* **Task to complete**
Can you restate the lines of the entries below, word for word, from the first one through the line that includes "BaLaAg4 (Pmmm) /"?

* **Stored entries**
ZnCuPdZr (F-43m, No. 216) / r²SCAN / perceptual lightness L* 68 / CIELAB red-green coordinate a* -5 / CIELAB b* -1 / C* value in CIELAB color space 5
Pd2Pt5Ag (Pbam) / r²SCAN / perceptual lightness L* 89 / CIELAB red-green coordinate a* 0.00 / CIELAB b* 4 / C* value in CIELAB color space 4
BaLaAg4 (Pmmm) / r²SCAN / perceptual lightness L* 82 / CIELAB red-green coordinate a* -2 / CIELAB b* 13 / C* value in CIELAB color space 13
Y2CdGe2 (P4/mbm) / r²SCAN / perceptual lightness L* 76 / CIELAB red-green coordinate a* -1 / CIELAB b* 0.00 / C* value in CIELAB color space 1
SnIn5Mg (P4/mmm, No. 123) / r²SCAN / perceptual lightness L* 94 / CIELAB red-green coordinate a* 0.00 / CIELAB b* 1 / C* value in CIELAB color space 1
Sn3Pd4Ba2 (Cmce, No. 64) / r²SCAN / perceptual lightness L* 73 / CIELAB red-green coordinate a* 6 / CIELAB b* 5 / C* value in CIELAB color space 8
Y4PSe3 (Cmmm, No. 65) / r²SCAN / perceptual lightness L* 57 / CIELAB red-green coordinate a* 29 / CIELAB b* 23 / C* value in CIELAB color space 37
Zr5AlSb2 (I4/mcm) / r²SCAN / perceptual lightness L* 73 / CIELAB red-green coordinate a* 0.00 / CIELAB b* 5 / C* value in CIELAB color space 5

* **Answer to this exercise**
ZnCuPdZr (F-43m, No. 216) / r²SCAN / perceptual lightness L* 68 / CIELAB red-green coordinate a* -5 / CIELAB b* -1 / C* value in CIELAB color space 5
Pd2Pt5Ag (Pbam) / r²SCAN / perceptual lightness L* 89 / CIELAB red-green coordinate a* 0.00 / CIELAB b* 4 / C* value in CIELAB color space 4
BaLaAg4 (Pmmm) / r²SCAN / perceptual lightness L* 82 / CIELAB red-green coordinate a* -2 / CIELAB b* 13 / C* value in CIELAB color space 13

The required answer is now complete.